**TASK REQUIREMENTS**
Provide again, from the entries below, every line from the one containing "Si 0.928 4.098 19.568" through the one containing "Ni 2.786 9.018 11.763", exactly as written, and no other line.

Content starts

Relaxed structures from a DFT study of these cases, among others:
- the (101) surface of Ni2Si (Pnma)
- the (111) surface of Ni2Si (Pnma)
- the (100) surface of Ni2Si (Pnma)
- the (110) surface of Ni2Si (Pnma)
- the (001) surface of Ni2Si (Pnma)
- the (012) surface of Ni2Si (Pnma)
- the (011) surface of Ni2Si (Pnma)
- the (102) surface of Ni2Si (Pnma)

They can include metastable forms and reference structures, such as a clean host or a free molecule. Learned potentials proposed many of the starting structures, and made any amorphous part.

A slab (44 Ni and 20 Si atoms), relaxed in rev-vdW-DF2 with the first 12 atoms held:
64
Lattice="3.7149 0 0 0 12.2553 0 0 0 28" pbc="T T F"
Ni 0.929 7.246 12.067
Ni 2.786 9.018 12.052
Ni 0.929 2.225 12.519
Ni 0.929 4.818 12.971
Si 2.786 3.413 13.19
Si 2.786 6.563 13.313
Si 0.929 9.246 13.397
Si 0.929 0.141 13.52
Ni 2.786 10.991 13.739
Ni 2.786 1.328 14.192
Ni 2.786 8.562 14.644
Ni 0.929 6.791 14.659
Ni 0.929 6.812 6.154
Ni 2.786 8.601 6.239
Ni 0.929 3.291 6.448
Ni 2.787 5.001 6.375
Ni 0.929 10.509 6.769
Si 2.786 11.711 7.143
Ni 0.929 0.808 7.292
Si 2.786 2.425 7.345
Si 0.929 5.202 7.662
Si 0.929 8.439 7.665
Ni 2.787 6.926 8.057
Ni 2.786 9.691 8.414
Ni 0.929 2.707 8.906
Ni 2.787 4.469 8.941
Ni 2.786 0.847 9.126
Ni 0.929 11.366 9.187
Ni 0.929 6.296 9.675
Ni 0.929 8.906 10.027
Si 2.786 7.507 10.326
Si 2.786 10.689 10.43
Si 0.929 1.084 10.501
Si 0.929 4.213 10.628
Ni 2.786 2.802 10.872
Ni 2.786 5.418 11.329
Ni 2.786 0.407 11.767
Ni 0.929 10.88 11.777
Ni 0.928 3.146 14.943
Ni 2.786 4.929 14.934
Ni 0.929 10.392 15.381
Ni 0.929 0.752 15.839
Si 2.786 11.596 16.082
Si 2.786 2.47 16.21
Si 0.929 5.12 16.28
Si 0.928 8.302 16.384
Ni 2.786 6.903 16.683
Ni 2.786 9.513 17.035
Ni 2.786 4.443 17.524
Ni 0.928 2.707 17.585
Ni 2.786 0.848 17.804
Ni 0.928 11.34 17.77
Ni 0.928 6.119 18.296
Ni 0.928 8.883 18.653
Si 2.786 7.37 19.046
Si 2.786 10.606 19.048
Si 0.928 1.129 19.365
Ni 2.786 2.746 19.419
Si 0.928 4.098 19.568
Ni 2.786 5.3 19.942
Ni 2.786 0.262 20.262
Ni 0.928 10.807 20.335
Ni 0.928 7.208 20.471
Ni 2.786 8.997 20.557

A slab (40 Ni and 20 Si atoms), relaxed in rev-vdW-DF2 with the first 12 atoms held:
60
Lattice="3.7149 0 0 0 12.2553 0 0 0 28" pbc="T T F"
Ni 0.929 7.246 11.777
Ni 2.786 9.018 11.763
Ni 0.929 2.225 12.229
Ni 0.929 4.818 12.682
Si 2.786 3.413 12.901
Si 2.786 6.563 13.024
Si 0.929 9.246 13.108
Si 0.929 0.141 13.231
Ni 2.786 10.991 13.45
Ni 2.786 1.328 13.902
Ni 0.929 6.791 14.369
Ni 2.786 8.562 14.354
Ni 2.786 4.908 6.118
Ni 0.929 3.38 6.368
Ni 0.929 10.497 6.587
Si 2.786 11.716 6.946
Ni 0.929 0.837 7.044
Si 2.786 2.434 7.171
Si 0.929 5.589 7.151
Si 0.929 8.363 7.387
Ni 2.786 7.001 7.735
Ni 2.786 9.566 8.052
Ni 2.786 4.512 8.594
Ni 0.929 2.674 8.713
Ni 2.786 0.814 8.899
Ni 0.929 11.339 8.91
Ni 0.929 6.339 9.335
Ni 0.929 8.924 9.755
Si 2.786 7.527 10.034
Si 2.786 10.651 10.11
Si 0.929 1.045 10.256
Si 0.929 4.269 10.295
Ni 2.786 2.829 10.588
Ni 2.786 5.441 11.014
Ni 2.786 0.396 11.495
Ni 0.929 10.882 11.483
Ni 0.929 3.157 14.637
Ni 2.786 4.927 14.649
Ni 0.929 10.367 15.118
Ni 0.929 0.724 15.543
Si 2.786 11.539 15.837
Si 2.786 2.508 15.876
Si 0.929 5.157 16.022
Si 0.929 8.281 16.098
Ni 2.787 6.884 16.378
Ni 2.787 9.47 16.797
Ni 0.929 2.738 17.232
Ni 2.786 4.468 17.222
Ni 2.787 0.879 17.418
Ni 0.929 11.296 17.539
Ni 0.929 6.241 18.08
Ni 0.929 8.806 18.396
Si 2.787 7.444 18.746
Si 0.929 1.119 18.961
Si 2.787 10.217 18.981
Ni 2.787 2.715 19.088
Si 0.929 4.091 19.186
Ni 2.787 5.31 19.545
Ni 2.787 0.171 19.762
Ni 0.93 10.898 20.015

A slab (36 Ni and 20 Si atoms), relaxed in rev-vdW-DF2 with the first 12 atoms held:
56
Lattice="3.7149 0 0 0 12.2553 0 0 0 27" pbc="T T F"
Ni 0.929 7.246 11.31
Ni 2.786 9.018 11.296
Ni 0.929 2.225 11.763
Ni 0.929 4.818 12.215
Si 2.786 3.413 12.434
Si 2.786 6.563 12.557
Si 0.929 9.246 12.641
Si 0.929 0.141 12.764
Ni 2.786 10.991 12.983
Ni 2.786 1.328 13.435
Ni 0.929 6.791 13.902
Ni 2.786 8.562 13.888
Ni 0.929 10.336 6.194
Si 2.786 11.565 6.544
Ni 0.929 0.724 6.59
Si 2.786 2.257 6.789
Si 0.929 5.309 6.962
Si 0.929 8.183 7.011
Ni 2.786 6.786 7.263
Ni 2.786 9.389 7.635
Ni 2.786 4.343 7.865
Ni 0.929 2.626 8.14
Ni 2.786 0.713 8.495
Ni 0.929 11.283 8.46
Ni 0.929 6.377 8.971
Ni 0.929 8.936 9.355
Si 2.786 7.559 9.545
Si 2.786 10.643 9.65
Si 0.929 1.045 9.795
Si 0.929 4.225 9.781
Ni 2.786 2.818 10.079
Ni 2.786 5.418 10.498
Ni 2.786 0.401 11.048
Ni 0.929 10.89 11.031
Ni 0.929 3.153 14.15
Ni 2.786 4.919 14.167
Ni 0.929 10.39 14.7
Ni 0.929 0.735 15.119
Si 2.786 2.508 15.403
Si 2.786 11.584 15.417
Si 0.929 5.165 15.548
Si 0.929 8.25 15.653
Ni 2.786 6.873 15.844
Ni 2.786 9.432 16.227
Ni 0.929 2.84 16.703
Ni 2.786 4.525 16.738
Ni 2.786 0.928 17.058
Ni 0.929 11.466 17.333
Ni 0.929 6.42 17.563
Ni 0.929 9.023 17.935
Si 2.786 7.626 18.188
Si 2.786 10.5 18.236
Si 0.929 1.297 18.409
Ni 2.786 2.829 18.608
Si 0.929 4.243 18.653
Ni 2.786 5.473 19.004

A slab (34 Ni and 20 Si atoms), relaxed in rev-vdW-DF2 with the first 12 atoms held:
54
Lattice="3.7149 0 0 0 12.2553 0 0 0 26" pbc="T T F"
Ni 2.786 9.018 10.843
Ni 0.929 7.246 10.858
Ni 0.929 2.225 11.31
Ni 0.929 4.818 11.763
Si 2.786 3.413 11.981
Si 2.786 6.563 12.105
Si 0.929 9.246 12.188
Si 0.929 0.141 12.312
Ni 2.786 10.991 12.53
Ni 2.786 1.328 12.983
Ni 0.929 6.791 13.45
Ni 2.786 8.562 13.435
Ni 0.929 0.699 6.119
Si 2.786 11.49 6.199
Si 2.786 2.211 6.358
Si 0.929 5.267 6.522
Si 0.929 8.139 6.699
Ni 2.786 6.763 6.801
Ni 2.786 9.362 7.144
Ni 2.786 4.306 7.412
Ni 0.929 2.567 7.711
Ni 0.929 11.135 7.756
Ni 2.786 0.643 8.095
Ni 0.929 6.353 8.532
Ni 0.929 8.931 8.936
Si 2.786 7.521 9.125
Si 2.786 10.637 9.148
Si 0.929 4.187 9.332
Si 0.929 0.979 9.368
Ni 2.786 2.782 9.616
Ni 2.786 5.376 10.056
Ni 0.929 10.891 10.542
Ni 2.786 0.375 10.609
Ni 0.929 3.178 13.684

Content ends

**TASK OUTPUT**
Si 0.928 4.098 19.568
Ni 2.786 5.3 19.942
Ni 2.786 0.262 20.262
Ni 0.928 10.807 20.335
Ni 0.928 7.208 20.471
Ni 2.786 8.997 20.557

A slab (40 Ni and 20 Si atoms), relaxed in rev-vdW-DF2 with the first 12 atoms held:
60
Lattice="3.7149 0 0 0 12.2553 0 0 0 28" pbc="T T F"
Ni 0.929 7.246 11.777
Ni 2.786 9.018 11.763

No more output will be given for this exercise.